Using the records below, write out again exactly the lines that begin at the line containing "Task: estimate the r2SCAN+U result for MnRh2O4" and end at the line containing "Q: What does r2SCAN+U give for PbMn4O8", and no other lines.
[Start of Attachment]
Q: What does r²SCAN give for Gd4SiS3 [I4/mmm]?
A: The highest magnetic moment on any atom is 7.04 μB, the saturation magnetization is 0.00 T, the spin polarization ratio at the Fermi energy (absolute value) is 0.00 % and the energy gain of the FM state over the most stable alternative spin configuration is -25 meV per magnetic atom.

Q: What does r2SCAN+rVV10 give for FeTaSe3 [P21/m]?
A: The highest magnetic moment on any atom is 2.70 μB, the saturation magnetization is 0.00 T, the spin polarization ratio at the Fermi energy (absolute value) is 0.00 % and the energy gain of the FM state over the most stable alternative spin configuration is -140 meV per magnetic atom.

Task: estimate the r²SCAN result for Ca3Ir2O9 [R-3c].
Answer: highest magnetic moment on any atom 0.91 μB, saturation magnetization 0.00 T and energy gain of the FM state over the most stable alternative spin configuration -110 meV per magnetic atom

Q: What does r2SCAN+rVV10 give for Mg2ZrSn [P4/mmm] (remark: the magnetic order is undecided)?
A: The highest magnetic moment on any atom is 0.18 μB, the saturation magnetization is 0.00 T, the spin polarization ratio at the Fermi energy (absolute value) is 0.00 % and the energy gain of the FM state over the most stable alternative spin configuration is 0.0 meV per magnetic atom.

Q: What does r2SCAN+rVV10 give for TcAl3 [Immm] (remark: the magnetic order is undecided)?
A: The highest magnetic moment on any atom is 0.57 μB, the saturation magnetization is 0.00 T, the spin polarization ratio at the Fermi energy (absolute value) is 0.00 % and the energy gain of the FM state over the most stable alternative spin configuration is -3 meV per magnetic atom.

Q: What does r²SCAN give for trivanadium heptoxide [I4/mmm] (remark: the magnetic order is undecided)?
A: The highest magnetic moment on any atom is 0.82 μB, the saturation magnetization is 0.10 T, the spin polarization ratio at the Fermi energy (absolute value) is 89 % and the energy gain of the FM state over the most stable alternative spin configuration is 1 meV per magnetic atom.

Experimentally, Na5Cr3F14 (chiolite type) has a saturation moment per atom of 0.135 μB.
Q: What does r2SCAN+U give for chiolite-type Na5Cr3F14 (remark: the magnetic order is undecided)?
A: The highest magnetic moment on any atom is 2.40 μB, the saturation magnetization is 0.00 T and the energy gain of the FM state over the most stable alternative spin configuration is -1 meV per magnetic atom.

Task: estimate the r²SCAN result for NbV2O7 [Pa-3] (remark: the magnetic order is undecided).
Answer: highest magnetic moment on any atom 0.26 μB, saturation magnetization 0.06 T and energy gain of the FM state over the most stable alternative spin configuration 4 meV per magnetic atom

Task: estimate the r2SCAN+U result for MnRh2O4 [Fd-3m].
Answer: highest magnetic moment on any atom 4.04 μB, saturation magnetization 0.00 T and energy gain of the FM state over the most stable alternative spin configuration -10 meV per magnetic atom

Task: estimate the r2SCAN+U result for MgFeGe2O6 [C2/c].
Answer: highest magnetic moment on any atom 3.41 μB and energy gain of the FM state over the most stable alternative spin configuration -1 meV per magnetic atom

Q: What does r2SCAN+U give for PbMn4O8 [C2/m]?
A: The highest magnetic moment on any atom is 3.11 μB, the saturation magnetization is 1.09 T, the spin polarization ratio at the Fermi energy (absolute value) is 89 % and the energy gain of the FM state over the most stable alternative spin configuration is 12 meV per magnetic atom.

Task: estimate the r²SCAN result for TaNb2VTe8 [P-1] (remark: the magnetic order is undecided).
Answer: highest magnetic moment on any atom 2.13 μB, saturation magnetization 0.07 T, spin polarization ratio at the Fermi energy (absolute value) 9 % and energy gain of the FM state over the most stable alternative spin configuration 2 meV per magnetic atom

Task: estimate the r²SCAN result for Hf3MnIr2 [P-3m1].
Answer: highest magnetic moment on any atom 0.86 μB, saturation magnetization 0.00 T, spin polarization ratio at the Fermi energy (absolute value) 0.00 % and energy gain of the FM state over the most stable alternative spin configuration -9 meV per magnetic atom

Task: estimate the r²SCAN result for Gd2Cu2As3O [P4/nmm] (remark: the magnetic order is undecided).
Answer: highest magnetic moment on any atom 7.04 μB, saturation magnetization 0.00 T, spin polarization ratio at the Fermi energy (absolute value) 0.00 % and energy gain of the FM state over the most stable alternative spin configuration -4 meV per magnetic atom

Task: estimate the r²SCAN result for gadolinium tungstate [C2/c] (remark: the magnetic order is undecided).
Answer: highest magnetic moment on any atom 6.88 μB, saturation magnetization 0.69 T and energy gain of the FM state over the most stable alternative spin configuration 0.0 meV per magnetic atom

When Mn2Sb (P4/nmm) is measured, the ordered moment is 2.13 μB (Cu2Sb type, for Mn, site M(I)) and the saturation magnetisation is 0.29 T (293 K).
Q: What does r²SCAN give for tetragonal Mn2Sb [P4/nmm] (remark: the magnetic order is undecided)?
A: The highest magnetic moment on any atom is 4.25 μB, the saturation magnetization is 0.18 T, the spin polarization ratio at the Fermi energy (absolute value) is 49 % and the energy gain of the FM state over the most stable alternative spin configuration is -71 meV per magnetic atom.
[End of Attachment]
• [Solution]:
Task: estimate the r2SCAN+U result for MnRh2O4 [Fd-3m].
Answer: highest magnetic moment on any atom 4.04 μB, saturation magnetization 0.00 T and energy gain of the FM state over the most stable alternative spin configuration -10 meV per magnetic atom

Task: estimate the r2SCAN+U result for MgFeGe2O6 [C2/c].
Answer: highest magnetic moment on any atom 3.41 μB and energy gain of the FM state over the most stable alternative spin configuration -1 meV per magnetic atom

Q: What does r2SCAN+U give for PbMn4O8 [C2/m]?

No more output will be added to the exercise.